**EXERCISE DETAILS:** Would you repeat, exactly as given, the line with "Te 6.37 -1.202 -5.169" and every line after it to the end of the entries?

**EXERCISE DATA:**
----
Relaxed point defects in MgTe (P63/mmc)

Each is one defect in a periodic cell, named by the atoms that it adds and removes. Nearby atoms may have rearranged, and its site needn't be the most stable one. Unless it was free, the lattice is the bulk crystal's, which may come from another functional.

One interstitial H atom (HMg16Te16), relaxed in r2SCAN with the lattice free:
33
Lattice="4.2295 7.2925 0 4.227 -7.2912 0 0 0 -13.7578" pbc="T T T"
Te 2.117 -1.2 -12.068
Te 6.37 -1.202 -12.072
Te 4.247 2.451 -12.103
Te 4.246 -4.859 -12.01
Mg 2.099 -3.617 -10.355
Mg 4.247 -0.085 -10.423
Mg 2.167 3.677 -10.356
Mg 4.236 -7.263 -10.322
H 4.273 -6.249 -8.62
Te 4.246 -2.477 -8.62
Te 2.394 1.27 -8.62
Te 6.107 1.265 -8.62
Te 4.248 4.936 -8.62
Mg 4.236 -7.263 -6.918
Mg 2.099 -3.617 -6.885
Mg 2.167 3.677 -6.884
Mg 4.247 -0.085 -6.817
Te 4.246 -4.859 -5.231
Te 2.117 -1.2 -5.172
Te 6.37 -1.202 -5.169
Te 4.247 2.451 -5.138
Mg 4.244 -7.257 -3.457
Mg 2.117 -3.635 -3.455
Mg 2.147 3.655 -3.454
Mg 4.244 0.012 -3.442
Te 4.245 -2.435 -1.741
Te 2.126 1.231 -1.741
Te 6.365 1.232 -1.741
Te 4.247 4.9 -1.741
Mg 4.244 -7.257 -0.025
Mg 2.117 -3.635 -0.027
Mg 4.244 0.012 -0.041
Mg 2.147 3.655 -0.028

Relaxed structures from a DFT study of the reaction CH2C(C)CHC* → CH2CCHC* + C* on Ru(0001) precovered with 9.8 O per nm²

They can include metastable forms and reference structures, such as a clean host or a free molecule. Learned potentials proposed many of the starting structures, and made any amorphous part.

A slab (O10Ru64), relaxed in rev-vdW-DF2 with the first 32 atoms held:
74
----
**EXERCISE OUTPUT:**
Te 6.37 -1.202 -5.169
Te 4.247 2.451 -5.138
Mg 4.244 -7.257 -3.457
Mg 2.117 -3.635 -3.455
Mg 2.147 3.655 -3.454
Mg 4.244 0.012 -3.442
Te 4.245 -2.435 -1.741
Te 2.126 1.231 -1.741
Te 6.365 1.232 -1.741
Te 4.247 4.9 -1.741
Mg 4.244 -7.257 -0.025
Mg 2.117 -3.635 -0.027
Mg 4.244 0.012 -0.041
Mg 2.147 3.655 -0.028

Relaxed structures from a DFT study of the reaction CH2C(C)CHC* → CH2CCHC* + C* on Ru(0001) precovered with 9.8 O per nm²

They can include metastable forms and reference structures, such as a clean host or a free molecule. Learned potentials proposed many of the starting structures, and made any amorphous part.

A slab (O10Ru64), relaxed in rev-vdW-DF2 with the first 32 atoms held:
74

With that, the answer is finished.